Find the line in the entries below that contains "ZrNiIrGa in I-4m2 by ML-r²SCAN -> B/G 4.0". Repeat it exactly, and every line after it through the line that contains "Ti2Mn3In2 in No. 166 by ML-r²SCAN -> B/G 1.7".

Data records section start

{"compound": "Na3RuH7", "space_group": "Fd-3m", "method": "ML-r²SCAN", "estimated gap slope with log volume [eV]": -0.96}
{"compound": "tetragonal Sc2TeO6 (scandium tellurate)", "space_group": "#136", "method": "ML-r²SCAN", "estimated gap slope with log volume [eV]": -5.54}
{"compound": "SnBr2", "space_group": "Pnma", "method": "ML-r2SCAN+rVV10", "estimated gap slope with log volume [eV]": 1.27}
{"compound": "orthorhombic CrYSe3", "space_group": "#62", "method": "ML-r²SCAN", "estimated gap slope with log volume [eV]": 1.05}
{"compound": "tetragonal Gd4SrON4", "space_group": "#87", "method": "ML-r²SCAN", "estimated gap slope with log volume [eV]": 2.33}
{"compound": "triclinic Cd2Zn4SbP3Se16", "space_group": "#2", "method": "ML-r²SCAN", "estimated gap slope with log volume [eV]": 0.85}
{"compound": "triclinic C2F8MnN10", "space_group": "#2", "method": "ML-r2SCAN+rVV10", "estimated gap slope with log volume [eV]": 0.60}
{"compound": "Sr3VO5", "space_group": "Pnma", "method": "ML-r²SCAN", "estimated gap slope with log volume [eV]": 0.41}
{"compound": "orthorhombic Er2TeS2", "space_group": "#71", "method": "ML-r2SCAN+rVV10", "remark": "4f levels left out", "estimated gap slope with log volume [eV]": 3.00}
{"compound": "orthorhombic LaSiP2F", "space_group": "#29", "method": "ML-r²SCAN", "estimated gap slope with log volume [eV]": 2.25}
{"compound": "Pb(NH2)Cl", "space_group": "Pmma", "method": "ML-r2SCAN+rVV10", "estimated gap slope with log volume [eV]": 1.13}
{"compound": "CaGeCO5", "space_group": "C2/c", "method": "ML-r²SCAN", "estimated gap slope with log volume [eV]": -8.92}
{"compound": "C14H11N5", "space_group": "P-1", "method": "ML-r2SCAN+rVV10", "estimated gap slope with log volume [eV]": 1.26}
{"compound": "monoclinic C10H10N2O2Cr", "space_group": "#9", "method": "ML-r2SCAN+rVV10", "estimated gap slope with log volume [eV]": 0.60}
{"compound": "MnCr8Sn2P8O34", "space_group": "R-3", "method": "ML-r2SCAN+U", "estimated gap slope with log volume [eV]": -1.69}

Crystal, Symmetry, Functional, Remark, Result
MnK6Sb5S12, C2, ML-r2SCAN+rVV10, -, modulus of elasticity in shear 9.7 GPa
TlKCl3, R-3, ML-r2SCAN+rVV10, -, electron effective mass m* 0.87 m_0
39.4In2O3·24.2GeO2·12.1Bi2O3·24.2ZrO2 glass, -, ML-r2SCAN with HSE06's shift, a learned potential made the glass; this method failed a lab check, estimated Tauc band gap 3.32 eV
P6_3/mmc Ti(10-10)/Pm-3m ScPt(110), -, ML-r2SCAN+rVV10, this method failed a lab check, interface separation energy 3.41 J/m²
orthorhombic perovskite-structured NaTaO3(120)/Tl(0001) interface, -, ML-r2SCAN+rVV10, this method failed a lab check, work of interfacial separation per unit area 0.31 J/m²
amorphous Si0.9Mg0.1O1.9/InAs interface, -, ML-r2SCAN with hybrid band edges, a learned potential made the glass; this method failed a lab check, conduction band offset (insulator relative to the semiconductor) 4.95 eV
crystalline Hf3Nb/amorphous Al2O3 interface, -, ML-r²SCAN, a learned potential made the glass, work of separation with slabs frozen at the interface geometry 4.08 J/m²
nickel bismuthide, P6_3/mmc, ML-r²SCAN, -, K_0 103 GPa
Within ML-hybrid DFT (HSE06), BNb2Se (P4mm) is found to have an estimated Eg of 0.00 eV. RbNa2Sc(PO4)2 (P42nm) was studied in ML-DD-r2SCANH with spin-orbit coupling, where its estimated Eg equals 8.82 eV. CuNaSe2 (Pnnm) was studied in ML-hybrid DFT (HSE06), where its estimated Eg equals 1.01 eV. BaAu3Rh4O12 (Pbam) was studied in ML-hybrid DFT (HSE06), where its estimated Eg equals 0.00 eV. Au3F12La (R-3c) was studied in ML-hybrid DFT (HSE06), where its estimated Eg equals 4.53 eV. Within ML-hybrid DFT (HSE06), C20H20EuN2O8 (P-1) is found to have an estimated Eg of 2.49 eV. Bi4La3ScSe4 (P2_13) was studied in ML-hybrid DFT (HSE06), where its estimated Eg equals 0.03 eV. Within ML-hybrid DFT (HSE06), CH4LaLiO7P2 (P1) is found to have an estimated Eg of 7.10 eV. Within ML-hybrid DFT (HSE06), AlB3Ge2La2Nb (P3m1) is found to have an estimated Eg of 0.00 eV. Within ML-hybrid DFT (HSE06), Ca2Hf5O12 (P1) is found to have an estimated Eg of 6.08 eV. Within ML-hybrid DFT (HSE06), H6I2N2Zn (C2) is found to have an estimated Eg of 4.32 eV. Hf4N2Zn (P6_3/mmc) was studied in ML-hybrid DFT (HSE06), where its estimated Eg equals 0.00 eV.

Output of a DFT surrogate for known or invented materials:

Al2SnTe in No. 115 by ML-r²SCAN+rVV10 -> B/G 1.9
Tl4CdV5O15Br in No. 75 by ML-r²SCAN -> B/G 2.1
Zr6MnSb2 in P-62m by ML-r²SCAN -> B/G 1.8
Hg3Al2S6 in R3 by ML-r²SCAN -> B/G 2.4
NbRh4Pd4 in No. 139 by ML-r²SCAN -> B/G 2.2
K2ZrSi2O7 in P21 by ML-r²SCAN -> B/G 1.6
Na2Ba6Si2V2O17 in P63/mmc by ML-r²SCAN -> B/G 2.0
Ca2Ni5Si8O22(OH)2 in No. 12 by ML-r²SCAN -> B/G 1.7
Sc2HfVBi4 in No. 10 by ML-r²SCAN -> B/G 1.8
ZrNiIrGa in I-4m2 by ML-r²SCAN -> B/G 4.0
CuGdRuO6 in No. 102 by ML-r²SCAN+U -> B/G 2.6
CsGdSeS in No. 186 by ML-r²SCAN+rVV10 -> B/G 1.7
HfTa3N4 in No. 221 by ML-r²SCAN -> B/G 2.5
In2PtCu in No. 11 by ML-r²SCAN -> B/G 3.5
MgTi2Sn6SbRu3 in No. 129 by ML-r²SCAN -> B/G 2.1
Sr4Mn3Ag12As8 in No. 136 by ML-r²SCAN -> B/G 2.3
Fe2Co2BeAs2 in I4/m by ML-r²SCAN -> B/G 2.1
CaMg(SO4)2 in No. 164 by ML-r²SCAN -> B/G 1.9
Ti2Mn3In2 in No. 166 by ML-r²SCAN -> B/G 1.7
Pt2HfSn in No. 123 by ML-r²SCAN -> B/G 5.1
SbTe3 in No. 187 by ML-r²SCAN+rVV10 -> B/G 5.1
Ti6MgSn2 in No. 189 by ML-r²SCAN -> B/G 2.0
MgSc2Zn2CuRu2 in No. 166 by ML-r²SCAN -> B/G 3.1
KLaH2As2O8 in No. 15 by ML-r²SCAN -> B/G 2.1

According to ML-HSE06 + SOC, Hg0.625Mg0.375Te/Cd0.875Mg0.125Se0.25Te0.75 on CdTe(001) (remark: this method failed a lab check) has a VBM of Hg0.625Mg0.375Te relative to Cd0.875Mg0.125Se0.25Te0.75 of 0.22 eV.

At the ML-DFT-r2SCAN level, V2Zn3Ga (space group Fmmm) shows a cohesive energy per atom of 2.93 eV atom⁻¹.
According to ML-DFT-r2SCAN, Ti2NiFe2CuGa2 (space group P-4m2) has a cohesive energy per atom of 4.43 eV atom⁻¹.
According to ML-r²SCAN+rVV10, La3Hf3Th9Si2Bi12N6 (space group Cmmm) has a cohesive energy per atom of 5.70 eV atom⁻¹.
At the ML-DFT-r2SCAN level, GdMn4Al6Fe2Rh (space group I222) shows a cohesive energy per atom of 4.18 eV atom⁻¹.
According to ML-r²SCAN+rVV10, C10H9O3 (space group Amm2) has a cohesive energy per atom of 5.12 eV atom⁻¹.
At the ML-DFT-r2SCAN level, HBa5Bi6O18 (space group P3) shows a cohesive energy per atom of 4.43 eV atom⁻¹.
At the ML-DFT-r2SCAN level, ZnBeGe2O6 (space group Ibam) shows a cohesive energy per atom of 4.96 eV atom⁻¹.
At the ML-r²SCAN+rVV10 level, Ba3Sc2O5I2 (space group I4/mmm) shows a cohesive energy per atom of 5.90 eV atom⁻¹.
At the ML-DFT-r2SCAN level, CaAl2Se4 (space group Pbca) shows a cohesive energy per atom of 4.16 eV atom⁻¹.
At the ML-r²SCAN+rVV10 level, TeICl (space group P21/c) shows a cohesive energy per atom of 2.10 eV atom⁻¹.
At the ML-r²SCAN+rVV10 level, CuSnTe2 (space group R-3m) shows a cohesive energy per atom of 3.28 eV atom⁻¹.
According to ML-r²SCAN+rVV10, CsK2CeI8 (space group P2/m) has a cohesive energy per atom of 2.88 eV atom⁻¹.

Data records section end

▶ [Task output]
ZrNiIrGa in I-4m2 by ML-r²SCAN -> B/G 4.0
CuGdRuO6 in No. 102 by ML-r²SCAN+U -> B/G 2.6
CsGdSeS in No. 186 by ML-r²SCAN+rVV10 -> B/G 1.7
HfTa3N4 in No. 221 by ML-r²SCAN -> B/G 2.5
In2PtCu in No. 11 by ML-r²SCAN -> B/G 3.5
MgTi2Sn6SbRu3 in No. 129 by ML-r²SCAN -> B/G 2.1
Sr4Mn3Ag12As8 in No. 136 by ML-r²SCAN -> B/G 2.3
Fe2Co2BeAs2 in I4/m by ML-r²SCAN -> B/G 2.1
CaMg(SO4)2 in No. 164 by ML-r²SCAN -> B/G 1.9
Ti2Mn3In2 in No. 166 by ML-r²SCAN -> B/G 1.7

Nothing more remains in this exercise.